**Requirement**
Of the records that follow, copy only the lines from the line containing "[r2SCAN] α-Al2O3 in" to the line containing "[RPBE] fcc Al, diffusion", both included, exactly as written.

***** Dataset entries

First-principles data

[PBEsol] rock-salt TiN in Fm3̄m, no. 225, diffusion of the Re_{Ti}-Vac_{Ti} complex, path: the lowest for long-range travel (remark: a rival form or path lies close; not checked against measurements): ΔP_min, lowest principal value of the transition-state elastic dipole tensor less the orientational average of the ground-state one (P > 0 for expansion) = 0.9 eV, middle eigenvalue of ΔP = P_saddle − ⟨P_ground state⟩, with ⟨ ⟩ the average over orientations (positive for lattice expansion) = 8.6 eV, max. principal value of the migration dipole tensor, transition state minus orientational average of the ground state (> 0 for expansion) = 29.6 eV
[HSE06] CuAu-I ordered GaInAs₂, interstitial Zn (Znᵢ) diffusion, an ordered alloy, path: the lowest for long-range travel within one plane, charge +2 (remark: a rival form or path lies close; not checked against measurements): ΔP_min, lowest principal value of the transition-state elastic dipole tensor less the orientational average of the ground-state one (P > 0 for expansion) = -2.0 eV, middle eigenvalue of ΔP = P_saddle − ⟨P_ground state⟩, with ⟨ ⟩ the average over orientations (positive for lattice expansion) = -1.6 eV, max. principal value of the migration dipole tensor, transition state minus orientational average of the ground state (> 0 for expansion) = -1.4 eV
[r2SCAN] hexagonal La₂O₃ in P3̄m1, no. 164, diffusion of the Zr_{La}-Vac_{La} complex, path: the lowest for long-range travel within one plane, charge -2 (remark: a rival form or path lies close; not checked against measurements): ΔP_min, lowest principal value of the transition-state elastic dipole tensor less the orientational average of the ground-state one (P > 0 for expansion) = 2.8 eV, middle eigenvalue of ΔP = P_saddle − ⟨P_ground state⟩, with ⟨ ⟩ the average over orientations (positive for lattice expansion) = 6.4 eV, max. principal value of the migration dipole tensor, transition state minus orientational average of the ground state (> 0 for expansion) = 7.3 eV
[r2SCAN] hcp Ru in P6₃/mmc, no. 194, diffusion of the Mo_{Ru}-Vac_{Ru} complex, path: the lowest for long-range travel (remark: a rival form or path lies close; the same calculation in PBEsol missed its lab check): ΔP_min, lowest principal value of the transition-state elastic dipole tensor less the orientational average of the ground-state one (P > 0 for expansion) = 1.5 eV, middle eigenvalue of ΔP = P_saddle − ⟨P_ground state⟩, with ⟨ ⟩ the average over orientations (positive for lattice expansion) = 7.0 eV, max. principal value of the migration dipole tensor, transition state minus orientational average of the ground state (> 0 for expansion) = 10.3 eV
[PBEsol] monoclinic ZrO₂ in P2₁/c, no. 14, interstitial Ga (Gaᵢ) diffusion, path: the lowest for long-range travel along one line, charge +1 (remark: a rival form or path lies close; not checked against measurements): ΔP_min, lowest principal value of the transition-state elastic dipole tensor less the orientational average of the ground-state one (P > 0 for expansion) = 1.9 eV, middle eigenvalue of ΔP = P_saddle − ⟨P_ground state⟩, with ⟨ ⟩ the average over orientations (positive for lattice expansion) = 14.4 eV, max. principal value of the migration dipole tensor, transition state minus orientational average of the ground state (> 0 for expansion) = 17.8 eV
[r2SCAN] face-centered cubic Ir, diffusion of the Ge_{Ir}-Vac_{Ir} complex, path: the lowest for long-range travel (remark: the same calculation in PBEsol missed its lab check): ΔP_min, lowest principal value of the transition-state elastic dipole tensor less the orientational average of the ground-state one (P > 0 for expansion) = 0.9 eV, middle eigenvalue of ΔP = P_saddle − ⟨P_ground state⟩, with ⟨ ⟩ the average over orientations (positive for lattice expansion) = 3.4 eV, max. principal value of the migration dipole tensor, transition state minus orientational average of the ground state (> 0 for expansion) = 15.4 eV
[PBEsol] zircon-type ZrSiO₄, interstitial C (Cᵢ) diffusion, path: the lowest for long-range travel along one line, charge +4 (remark: a rival form or path lies close; not checked against measurements): ΔP_min, lowest principal value of the transition-state elastic dipole tensor less the orientational average of the ground-state one (P > 0 for expansion) = -10.7 eV, middle eigenvalue of ΔP = P_saddle − ⟨P_ground state⟩, with ⟨ ⟩ the average over orientations (positive for lattice expansion) = 4.9 eV, max. principal value of the migration dipole tensor, transition state minus orientational average of the ground state (> 0 for expansion) = 8.8 eV
[r2SCAN] monoclinic HfO₂ in P2₁/c, no. 14, interstitial S (Sᵢ) diffusion, path: the lowest for long-range travel within one plane, charge +2 (remark: a rival form or path lies close; not checked against measurements): ΔP_min, lowest principal value of the transition-state elastic dipole tensor less the orientational average of the ground-state one (P > 0 for expansion) = -1.3 eV, middle eigenvalue of ΔP = P_saddle − ⟨P_ground state⟩, with ⟨ ⟩ the average over orientations (positive for lattice expansion) = 9.2 eV, max. principal value of the migration dipole tensor, transition state minus orientational average of the ground state (> 0 for expansion) = 22.0 eV
[PBEsol] bixbyite In₂O₃, interstitial Ar (Arᵢ) diffusion, path: the lowest for long-range travel, charge 0 (remark: not checked against measurements): ΔP_min, lowest principal value of the transition-state elastic dipole tensor less the orientational average of the ground-state one (P > 0 for expansion) = -8.9 eV, middle eigenvalue of ΔP = P_saddle − ⟨P_ground state⟩, with ⟨ ⟩ the average over orientations (positive for lattice expansion) = 5.5 eV, max. principal value of the migration dipole tensor, transition state minus orientational average of the ground state (> 0 for expansion) = 7.5 eV
[r2SCAN] β-Ga₂O₃ in C2/m, no. 12, diffusion of the Mg_{Ga}-Vac_{Ga} complex, path: the lowest for long-range travel along one line, charge -4 (remark: the pair may not be bound; a rival form or path lies close; not checked against measurements): ΔP_min, lowest principal value of the transition-state elastic dipole tensor less the orientational average of the ground-state one (P > 0 for expansion) = -10.2 eV, middle eigenvalue of ΔP = P_saddle − ⟨P_ground state⟩, with ⟨ ⟩ the average over orientations (positive for lattice expansion) = -0.4 eV, max. principal value of the migration dipole tensor, transition state minus orientational average of the ground state (> 0 for expansion) = 2.9 eV
[PBEsol] cubic NiSi₂ in Fm3̄m, no. 225, diffusion of the B_{Si}-Vac_{Si} complex, path: the lowest for long-range travel (remark: not checked against measurements): ΔP_min, lowest principal value of the transition-state elastic dipole tensor less the orientational average of the ground-state one (P > 0 for expansion) = -4.0 eV, middle eigenvalue of ΔP = P_saddle − ⟨P_ground state⟩, with ⟨ ⟩ the average over orientations (positive for lattice expansion) = -2.6 eV, max. principal value of the migration dipole tensor, transition state minus orientational average of the ground state (> 0 for expansion) = 4.1 eV
[PBEsol] CaF2-type CoSi₂, diffusion of the Ge_{Si}-Vac_{Si} complex, path: the lowest for long-range travel (remark: a rival form or path lies close; not checked against measurements): ΔP_min, lowest principal value of the transition-state elastic dipole tensor less the orientational average of the ground-state one (P > 0 for expansion) = -4.1 eV, middle eigenvalue of ΔP = P_saddle − ⟨P_ground state⟩, with ⟨ ⟩ the average over orientations (positive for lattice expansion) = -1.3 eV, max. principal value of the migration dipole tensor, transition state minus orientational average of the ground state (> 0 for expansion) = 13.5 eV
[HSE06] diamond cubic Si in Fd3̄m, no. 227, interstitial Na (Naᵢ) diffusion, path: the lowest for long-range travel, charge +1 (remark: the same calculation in r2SCAN missed its lab check): ΔP_min, lowest principal value of the transition-state elastic dipole tensor less the orientational average of the ground-state one (P > 0 for expansion) = -5.1 eV, middle eigenvalue of ΔP = P_saddle − ⟨P_ground state⟩, with ⟨ ⟩ the average over orientations (positive for lattice expansion) = 5.7 eV, max. principal value of the migration dipole tensor, transition state minus orientational average of the ground state (> 0 for expansion) = 5.7 eV
[r2SCAN] cubic diamond (C), interstitial Cr (Crᵢ) diffusion, path: the lowest for long-range travel, charge 0 (remark: a rival form or path lies close; this method missed its lab check): ΔP_min, lowest principal value of the transition-state elastic dipole tensor less the orientational average of the ground-state one (P > 0 for expansion) = -16.1 eV, middle eigenvalue of ΔP = P_saddle − ⟨P_ground state⟩, with ⟨ ⟩ the average over orientations (positive for lattice expansion) = 8.3 eV, max. principal value of the migration dipole tensor, transition state minus orientational average of the ground state (> 0 for expansion) = 14.9 eV
[r2SCAN] fcc Rh, diffusion of the Ti_{Rh}-Vac_{Rh} complex, path: the lowest for long-range travel (remark: a rival form or path lies close; the same calculation in PBEsol missed its lab check): ΔP_min, lowest principal value of the transition-state elastic dipole tensor less the orientational average of the ground-state one (P > 0 for expansion) = 0.4 eV, middle eigenvalue of ΔP = P_saddle − ⟨P_ground state⟩, with ⟨ ⟩ the average over orientations (positive for lattice expansion) = 1.5 eV, max. principal value of the migration dipole tensor, transition state minus orientational average of the ground state (> 0 for expansion) = 12.0 eV
[r2SCAN] InGaZnO4 in P2/m, S migration by the interstitial mechanism, with its cations ordered, path: the lowest for long-range travel along one line, charge 0 (remark: a rival form or path lies close; not checked against measurements): ΔP_min, lowest principal value of the transition-state elastic dipole tensor less the orientational average of the ground-state one (P > 0 for expansion) = -10.2 eV, middle eigenvalue of ΔP = P_saddle − ⟨P_ground state⟩, with ⟨ ⟩ the average over orientations (positive for lattice expansion) = 2.1 eV, max. principal value of the migration dipole tensor, transition state minus orientational average of the ground state (> 0 for expansion) = 10.0 eV
[HSE06] monoclinic ZrHfO₄ in Pc, no. 7, interstitial Cu (Cuᵢ) diffusion, an ordered alloy, path: the lowest for long-range travel along one line, charge +1 (remark: a rival form or path lies close; not checked against measurements): ΔP_min, lowest principal value of the transition-state elastic dipole tensor less the orientational average of the ground-state one (P > 0 for expansion) = -2.8 eV, middle eigenvalue of ΔP = P_saddle − ⟨P_ground state⟩, with ⟨ ⟩ the average over orientations (positive for lattice expansion) = 1.9 eV, max. principal value of the migration dipole tensor, transition state minus orientational average of the ground state (> 0 for expansion) = 14.0 eV
[PBEsol] wurtzite AlN, diffusion of the C_{N}-Vac_{N} complex, path: the lowest for long-range travel within one plane, charge 0 (remark: a rival form or path lies close; not checked against measurements): ΔP_min, lowest principal value of the transition-state elastic dipole tensor less the orientational average of the ground-state one (P > 0 for expansion) = -0.9 eV, middle eigenvalue of ΔP = P_saddle − ⟨P_ground state⟩, with ⟨ ⟩ the average over orientations (positive for lattice expansion) = 1.1 eV, max. principal value of the migration dipole tensor, transition state minus orientational average of the ground state (> 0 for expansion) = 16.9 eV
[HSE06] cubic Y₂O₃ in Ia3̄, no. 206, interstitial Mg (Mgᵢ) diffusion, path: the lowest for long-range travel, charge +2 (remark: a rival form or path lies close; not checked against measurements): ΔP_min, lowest principal value of the transition-state elastic dipole tensor less the orientational average of the ground-state one (P > 0 for expansion) = -7.8 eV, middle eigenvalue of ΔP = P_saddle − ⟨P_ground state⟩, with ⟨ ⟩ the average over orientations (positive for lattice expansion) = 2.3 eV, max. principal value of the migration dipole tensor, transition state minus orientational average of the ground state (> 0 for expansion) = 4.5 eV
[r2SCAN] α-Al2O3 in R-3c, Ga migration by the vacancy mechanism, path: the lowest for long-range travel, on Al's site, paired with a vacancy of Al, charge -3 (remark: a rival form or path lies close; not checked against measurements): ΔP_min, lowest principal value of the transition-state elastic dipole tensor less the orientational average of the ground-state one (P > 0 for expansion) = -1.2 eV, middle eigenvalue of ΔP = P_saddle − ⟨P_ground state⟩, with ⟨ ⟩ the average over orientations (positive for lattice expansion) = 6.4 eV, max. principal value of the migration dipole tensor, transition state minus orientational average of the ground state (> 0 for expansion) = 19.7 eV
[RPBE] fcc Al, diffusion of the Zn_{Al}-Vac_{Al} complex, path: the lowest for long-range travel (remark: a rival form or path lies close; the same calculation in PBEsol missed its lab check): ΔP_min, lowest principal value of the transition-state elastic dipole tensor less the orientational average of the ground-state one (P > 0 for expansion) = -0.1 eV, middle eigenvalue of ΔP = P_saddle − ⟨P_ground state⟩, with ⟨ ⟩ the average over orientations (positive for lattice expansion) = 0.4 eV, max. principal value of the migration dipole tensor, transition state minus orientational average of the ground state (> 0 for expansion) = 3.9 eV
[HSE06] 4H-SiC in P63mc, Se migration by the vacancy mechanism, path: the lowest for long-range travel within one plane, on Si's site, paired with a vacancy of Si, charge +1 (remark: a rival form or path lies close; the supercell may bias an open shell's anisotropy; not checked against measurements): ΔP_min, lowest principal value of the transition-state elastic dipole tensor less the orientational average of the ground-state one (P > 0 for expansion) = 8.5 eV, middle eigenvalue of ΔP = P_saddle − ⟨P_ground state⟩, with ⟨ ⟩ the average over orientations (positive for lattice expansion) = 10.3 eV, max. principal value of the migration dipole tensor, transition state minus orientational average of the ground state (> 0 for expansion) = 27.0 eV
[r2SCAN] zinc-blende GaAs, interstitial Mn (Mnᵢ) diffusion, path: the lowest for long-range travel, charge +2 (remark: this method missed its lab check): ΔP_min, lowest principal value of the transition-state elastic dipole tensor less the orientational average of the ground-state one (P > 0 for expansion) = 0.3 eV, middle eigenvalue of ΔP = P_saddle − ⟨P_ground state⟩, with ⟨ ⟩ the average over orientations (positive for lattice expansion) = 2.4 eV, max. principal value of the migration dipole tensor, transition state minus orientational average of the ground state (> 0 for expansion) = 2.4 eV
[r2SCAN] B4 ZnO, interstitial Ag (Agᵢ) diffusion, path: the lowest for long-range travel within one plane, charge +1 (remark: a rival form or path lies close; not checked against measurements): ΔP_min, lowest principal value of the transition-state elastic dipole tensor less the orientational average of the ground-state one (P > 0 for expansion) = 2.2 eV, middle eigenvalue of ΔP = P_saddle − ⟨P_ground state⟩, with ⟨ ⟩ the average over orientations (positive for lattice expansion) = 3.3 eV, max. principal value of the migration dipole tensor, transition state minus orientational average of the ground state (> 0 for expansion) = 3.4 eV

**********

**Finished task**
[r2SCAN] α-Al2O3 in R-3c, Ga migration by the vacancy mechanism, path: the lowest for long-range travel, on Al's site, paired with a vacancy of Al, charge -3 (remark: a rival form or path lies close; not checked against measurements): ΔP_min, lowest principal value of the transition-state elastic dipole tensor less the orientational average of the ground-state one (P > 0 for expansion) = -1.2 eV, middle eigenvalue of ΔP = P_saddle − ⟨P_ground state⟩, with ⟨ ⟩ the average over orientations (positive for lattice expansion) = 6.4 eV, max. principal value of the migration dipole tensor, transition state minus orientational average of the ground state (> 0 for expansion) = 19.7 eV
[RPBE] fcc Al, diffusion of the Zn_{Al}-Vac_{Al} complex, path: the lowest for long-range travel (remark: a rival form or path lies close; the same calculation in PBEsol missed its lab check): ΔP_min, lowest principal value of the transition-state elastic dipole tensor less the orientational average of the ground-state one (P > 0 for expansion) = -0.1 eV, middle eigenvalue of ΔP = P_saddle − ⟨P_ground state⟩, with ⟨ ⟩ the average over orientations (positive for lattice expansion) = 0.4 eV, max. principal value of the migration dipole tensor, transition state minus orientational average of the ground state (> 0 for expansion) = 3.9 eV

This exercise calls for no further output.